▶ _Problem_
Whenever a line in the records below holds the string "tetragonal", copy it out.

▶ _Exercise data_
Simulation summary

- tetragonal Fe3Ir12Mn in No. 123: r2SCAN elastic constant (C11) 451 GPa, elastic constant (C12) 228 GPa, elastic constant (C13) 225 GPa, elastic constant (C33) 447 GPa, elastic constant (C44) 216 GPa, elastic constant (C66) 219 GPa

tetragonal B3N2P (I-4m2), pressurized to 5 GPa; GFN1-xTB (tight binding); volume 8 A^3/atom
trigonal Zr2CN4 (P-3m1); HSE06+BSE; exciton binding energy (lowest direct state) 0.290 eV; index of refraction n at a wavelength of 589 nm accounting for electron-hole attraction 2.679
monoclinic PtAl7 (P2/m); EAM (force field); volume 16 A^3/atom
GaAlNP (Pmc21); mBJ; directional harmonic mean hole mass ⟨1/m_h*⟩⁻¹ 0.550 m_0
InB4P4Sb (I-4); PET-OMat-S (machine-learned potential); E_form -0.1 eV/atom
cubic SrHe2TiF6 (Fm-3m), constrained to the CaHe2TiF6 lattice; DFT (LDA); wavenumber of the lowest-lying optical phonon at the Brillouin zone centre (negative if imaginary) -114.1 1/cm; mean high-frequency relative permittivity 2.255; directionally averaged long-wavelength refractive index 1.502; Δn (n_e − n_o) 0.000
tetragonal MgAgSn2 (P4/mmm); PET-OMAD-S (machine-learned potential); wavenumber of the lowest-lying optical phonon at the Brillouin zone centre (negative if imaginary) 33.59 1/cm
rhombohedral MgCd4S3Te2 (R3m); DFT-PBEsol; volume 28 A^3/atom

Within MACE-MPA-0 (machine-learned potential), LiBiZr2O6 (space group P4/mmm) is found to have a lowest optical-branch frequency at the BZ center (negative for an imaginary mode) of -245.6 cm-1. Within PBE, RbCa4AsO3 (space group P-6m2) (-0.8% uniaxial strain along [0001]) is found to have a lowest optical-branch frequency at the BZ center (negative for an imaginary mode) of -28.91 cm-1, an average electronic part of the relative permittivity of 4.343 and a directionally averaged long-wavelength refractive index of 2.084. Within rVV10, Sc2Ge2Te5 (space group P-3m1) (-2% biaxial strain in the (0001) plane) is found to have a lowest optical-branch frequency at the BZ center (negative for an imaginary mode) of 30.25 cm-1. Rb2MoCl6 (space group Fm-3m) was studied in PBE, where its lowest optical-branch frequency at the BZ center (negative for an imaginary mode) equals 27.25 cm-1. Within PET-OMat-S (machine-learned potential), Hf3PtSi4 (space group Pm) is found to have a lowest optical-branch frequency at the BZ center (negative for an imaginary mode) of 67.96 cm-1. Ni2OS (space group P3m1) was studied in MACE-MPA-0 (machine-learned potential), where its lowest optical-branch frequency at the BZ center (negative for an imaginary mode) equals 60.45 cm-1. Within LDA, Al3InN4 (space group Pm-3m) (at 9 GPa) is found to have a lowest optical-branch frequency at the BZ center (negative for an imaginary mode) of 194.9 cm-1 and an average electronic part of the relative permittivity of 5.772. Within rigid-ion Morse (force field), Zr3Ti2O10 (space group I4/mmm) is found to have a lowest optical-branch frequency at the BZ center (negative for an imaginary mode) of -131.0 cm-1. Within SevenNet-l3i5+D3(BJ) (machine-learned potential), MgCdGe2O6 (space group R3) is found to have a lowest optical-branch frequency at the BZ center (negative for an imaginary mode) of 129.1 cm-1. ZrCd2 (space group Fd-3m) was studied in PBEsol, where its lowest optical-branch frequency at the BZ center (negative for an imaginary mode) equals 10.55 cm-1. Within GFN1-xTB (tight binding), Ge3Si (space group C2/m) (-1.6% biaxial strain in the (100) plane) is found to have a lowest optical-branch frequency at the BZ center (negative for an imaginary mode) of 61.67 cm-1. Within PBE, MgPb (space group P4/mmm) (+3.6% biaxial strain in the (001) plane) is found to have a lowest optical-branch frequency at the BZ center (negative for an imaginary mode) of 128.3 cm-1. half-Heusler titanium cobalt antimonide (+2.4% uniaxial strain along [110]) was studied in PBEsol, where its lowest optical-branch frequency at the BZ center (negative for an imaginary mode) equals 228.1 cm-1, its average electronic part of the relative permittivity equals 20.03 and its directionally averaged long-wavelength refractive index equals 4.476. Within PET-OMat-S (machine-learned potential), Ba2TiMnO6 (space group P4/mmm) (remark: not the ground state) is found to have a lowest optical-branch frequency at the BZ center (negative for an imaginary mode) of -237.8 cm-1. Within PBE, B2 ruthenium monoaluminide (space group Pm-3m) (-1.2% biaxial strain in the (001) plane) is found to have a lowest optical-branch frequency at the BZ center (negative for an imaginary mode) of 312.2 cm-1. CdZnSeTe (space group P3m1) (+2.4% uniaxial strain along [11-20]) was studied in Stillinger-Weber (force field), where its lowest optical-branch frequency at the BZ center (negative for an imaginary mode) equals 68.24 cm-1.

DFT results

formula & case & theory & remark & result \\
\hline
F-43m InP containing 3.1×10²⁰ cm⁻³ of Be_In defects (1.56% of In sites) & periodic dopant array, charge state q = 0, cell fixed to the undoped r2SCAN+rVV10 lattice, no SOC & r2SCAN & not checked against measurements & number of free holes per dopant atom 1 \\
AlCl3(ads) on bare monoclinic-phase HfO2(-111) & non-dissociative adsorption, θ = 0.76 nm⁻² & r2SCAN+rVV10 & not checked against measurements & binding energy relative to ½ Al2Cl6 (negative = more stable than ½ Al2Cl6) -2.88 eV \\
amorphous InGaZnO_x (In/Ga/Zn molar ratio 5/1/3) & In atom (bonded to 6 O; 2.93 Å from the defect) at interstitial H (charge -1; as a hydroxyl; nearest metals Zn at 2.4 Å, In at 2.5 Å, In at 2.6 Å, In at 2.9 Å and In at 3.1 Å) & HSE06 on r2SCAN geometries & such values missed their lab check, which had only other elements; a learned potential made the glass; it may ionize in a larger cell; metals trap two of the electrons, and in HSE06 such forms are almost never as stable as charge +1; includes a lasting rearrangement of the glass & ¹¹⁵In quadrupole coupling C_Q (eQV_zz/h) 123 MHz \\
abstraction reaction GaF3 + SiH3 → GaF2 + SiH3F in the gas phase & - & CCSD(T)//ωB97X-D3(BJ) & the same calculation in ωB97M-V missed its lab check on activation energies; its basis overbinds saddles with such heavy atoms, so the barrier is probably too low & doublet TS enthalpy relative to isolated reactants (T = 298 K) -30.2 kJ mol⁻¹ \\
Calculated properties

Al2PdAu (space group Fm-3m) by PET-OMat-S (machine-learned potential) -> lowest optical phonon at the zone centre (negative if imaginary) 80.19 cm⁻¹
| Compound | Space group | System | Method | Theoretical widest gap near the Fermi level [eV] | Theoretical gap between filled and empty levels [eV] | measured |
|---|---|---|---|---|---|---|
| ordered In0.5Al0.5As | R3m | neutral Al vacancy (site 1 of 2), 32-atom host supercell | PBE+D3 | 0.508 | 0.000 | - |
| monoclinic HfO2 | P21/c | - | r²SCAN | 4.570 | 4.570 | band gap 5.7 eV (monoclinic) |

With MACE-MPA-0 (machine-learned potential), we obtain for Ni2PI in Pmn21 a formation energy of -0.18 eV/atom. With DFT-PBEsol, we obtain for Nb2AsP in Pc a formation energy of -0.91 eV/atom.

A neutral Br vacancy defect (Vac_Br) (site 2 of 2) in AuFr₄Br₃ (space group Cmmm, orthorhombic) (32-atom simulation cell) was studied in SCAN+rVV10, where its total magnetic moment per cell equals 1 μB and its maximum local spin moment equals 0.013 μB.

Nb incorporated on the Mg sublattice (Nb_Mg) (site 2 of 2) in Mg₂SiO₄ (magnesium orthosilicate) (space group P3̄m1, trigonal) (1 of 12 replaced) was studied in PBEsol, where its total magnetic moment per cell equals 3 μB and its maximum local spin moment equals 1.595 μB.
Calculations on VTiTaO6 (space group P4_2nm, no. 102) with DFT-HSE06 yield a magnetic moment of 0.22 μ_B/atom.
Calculations on PtNiPb2O6 (space group R3, no. 146) with DFT-PBEsol yield a magnetic moment of 0.12 μ_B/atom.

▶ _Written solution_
- tetragonal Fe3Ir12Mn in No. 123: r2SCAN elastic constant (C11) 451 GPa, elastic constant (C12) 228 GPa, elastic constant (C13) 225 GPa, elastic constant (C33) 447 GPa, elastic constant (C44) 216 GPa, elastic constant (C66) 219 GPa
tetragonal B3N2P (I-4m2), pressurized to 5 GPa; GFN1-xTB (tight binding); volume 8 A^3/atom
tetragonal MgAgSn2 (P4/mmm); PET-OMAD-S (machine-learned potential); wavenumber of the lowest-lying optical phonon at the Brillouin zone centre (negative if imaginary) 33.59 1/cm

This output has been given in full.